Your answer is the lines below, exactly, from the one that contains "ΔE<sub>ads</sub>(H<sub>2</sub>O) at the" through the one that contains "Hf6Ta3Ga17N12O27 (space group P21)", both included.

============================================================

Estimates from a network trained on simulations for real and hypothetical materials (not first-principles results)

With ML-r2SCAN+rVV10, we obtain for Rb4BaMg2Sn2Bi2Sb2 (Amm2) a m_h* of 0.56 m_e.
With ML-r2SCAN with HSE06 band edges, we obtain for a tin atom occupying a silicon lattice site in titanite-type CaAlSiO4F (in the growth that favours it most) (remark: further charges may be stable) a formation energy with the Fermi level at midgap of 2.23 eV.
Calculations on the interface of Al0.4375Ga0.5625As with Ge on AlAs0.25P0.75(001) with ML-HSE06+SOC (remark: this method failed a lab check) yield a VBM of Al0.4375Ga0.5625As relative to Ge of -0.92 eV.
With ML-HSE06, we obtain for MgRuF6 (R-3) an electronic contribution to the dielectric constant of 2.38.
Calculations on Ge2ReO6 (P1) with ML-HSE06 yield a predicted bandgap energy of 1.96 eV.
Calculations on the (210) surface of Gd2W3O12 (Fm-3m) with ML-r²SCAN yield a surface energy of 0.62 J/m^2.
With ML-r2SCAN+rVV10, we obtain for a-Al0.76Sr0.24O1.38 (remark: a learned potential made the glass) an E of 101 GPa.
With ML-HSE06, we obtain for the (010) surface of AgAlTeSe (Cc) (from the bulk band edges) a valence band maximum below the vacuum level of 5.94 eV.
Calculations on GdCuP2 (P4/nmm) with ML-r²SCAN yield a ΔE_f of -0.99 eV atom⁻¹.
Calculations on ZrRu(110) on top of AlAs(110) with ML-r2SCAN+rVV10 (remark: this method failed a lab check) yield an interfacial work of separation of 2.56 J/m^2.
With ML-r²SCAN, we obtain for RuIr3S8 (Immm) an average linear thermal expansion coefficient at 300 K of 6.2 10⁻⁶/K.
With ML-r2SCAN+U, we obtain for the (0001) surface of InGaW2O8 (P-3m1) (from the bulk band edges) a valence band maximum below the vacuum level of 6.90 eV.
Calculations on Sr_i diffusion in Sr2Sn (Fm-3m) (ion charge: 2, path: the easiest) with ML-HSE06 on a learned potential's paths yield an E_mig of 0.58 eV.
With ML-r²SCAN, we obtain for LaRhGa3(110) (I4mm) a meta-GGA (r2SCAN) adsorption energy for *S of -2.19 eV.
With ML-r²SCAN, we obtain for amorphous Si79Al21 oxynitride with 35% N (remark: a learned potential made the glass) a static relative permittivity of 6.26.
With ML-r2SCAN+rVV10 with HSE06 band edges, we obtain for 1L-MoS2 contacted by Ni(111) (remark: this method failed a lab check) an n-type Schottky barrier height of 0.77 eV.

============================================================

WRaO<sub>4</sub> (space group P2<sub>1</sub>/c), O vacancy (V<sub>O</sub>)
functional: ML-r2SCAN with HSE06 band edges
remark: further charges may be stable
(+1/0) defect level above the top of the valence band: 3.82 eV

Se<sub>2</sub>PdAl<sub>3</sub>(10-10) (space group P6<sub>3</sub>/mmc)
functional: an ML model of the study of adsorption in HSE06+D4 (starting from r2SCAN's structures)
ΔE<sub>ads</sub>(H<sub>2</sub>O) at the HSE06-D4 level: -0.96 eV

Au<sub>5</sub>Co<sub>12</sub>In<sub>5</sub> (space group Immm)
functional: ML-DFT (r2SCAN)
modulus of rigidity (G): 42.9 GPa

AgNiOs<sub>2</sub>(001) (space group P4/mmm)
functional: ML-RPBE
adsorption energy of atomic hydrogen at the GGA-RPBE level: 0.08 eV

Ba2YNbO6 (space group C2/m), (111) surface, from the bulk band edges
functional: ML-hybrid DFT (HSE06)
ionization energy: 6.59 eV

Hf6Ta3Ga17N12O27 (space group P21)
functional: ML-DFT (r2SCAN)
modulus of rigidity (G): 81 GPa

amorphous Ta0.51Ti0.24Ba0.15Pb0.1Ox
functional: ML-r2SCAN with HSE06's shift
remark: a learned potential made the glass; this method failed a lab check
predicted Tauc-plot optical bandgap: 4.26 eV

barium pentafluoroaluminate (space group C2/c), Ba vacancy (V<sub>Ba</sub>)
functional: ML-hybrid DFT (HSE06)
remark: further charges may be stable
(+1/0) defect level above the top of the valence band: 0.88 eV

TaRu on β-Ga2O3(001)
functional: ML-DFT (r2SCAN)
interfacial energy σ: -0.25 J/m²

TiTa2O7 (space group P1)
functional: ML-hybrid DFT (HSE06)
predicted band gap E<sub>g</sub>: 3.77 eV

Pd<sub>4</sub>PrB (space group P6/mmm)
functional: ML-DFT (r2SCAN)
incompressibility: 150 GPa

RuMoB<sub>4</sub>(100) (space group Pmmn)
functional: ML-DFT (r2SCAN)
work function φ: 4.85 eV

============================================================

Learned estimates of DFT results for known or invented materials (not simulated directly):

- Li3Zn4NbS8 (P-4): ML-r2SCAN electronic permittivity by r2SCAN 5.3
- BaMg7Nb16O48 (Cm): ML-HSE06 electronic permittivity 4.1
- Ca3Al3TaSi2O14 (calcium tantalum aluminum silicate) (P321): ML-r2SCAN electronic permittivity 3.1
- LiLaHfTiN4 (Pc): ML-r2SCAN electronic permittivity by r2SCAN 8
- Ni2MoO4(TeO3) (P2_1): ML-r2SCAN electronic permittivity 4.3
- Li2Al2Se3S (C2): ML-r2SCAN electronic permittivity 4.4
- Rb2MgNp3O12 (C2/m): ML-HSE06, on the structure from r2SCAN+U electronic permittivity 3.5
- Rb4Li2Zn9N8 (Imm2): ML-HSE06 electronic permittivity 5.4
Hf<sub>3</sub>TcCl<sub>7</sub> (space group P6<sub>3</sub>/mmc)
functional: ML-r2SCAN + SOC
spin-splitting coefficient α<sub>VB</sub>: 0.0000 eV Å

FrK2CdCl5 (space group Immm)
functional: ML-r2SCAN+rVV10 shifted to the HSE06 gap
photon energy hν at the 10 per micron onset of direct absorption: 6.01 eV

============================================================

■ **YOUR SOLUTION**
ΔE<sub>ads</sub>(H<sub>2</sub>O) at the HSE06-D4 level: -0.96 eV

Au<sub>5</sub>Co<sub>12</sub>In<sub>5</sub> (space group Immm)
functional: ML-DFT (r2SCAN)
modulus of rigidity (G): 42.9 GPa

AgNiOs<sub>2</sub>(001) (space group P4/mmm)
functional: ML-RPBE
adsorption energy of atomic hydrogen at the GGA-RPBE level: 0.08 eV

Ba2YNbO6 (space group C2/m), (111) surface, from the bulk band edges
functional: ML-hybrid DFT (HSE06)
ionization energy: 6.59 eV

Hf6Ta3Ga17N12O27 (space group P21)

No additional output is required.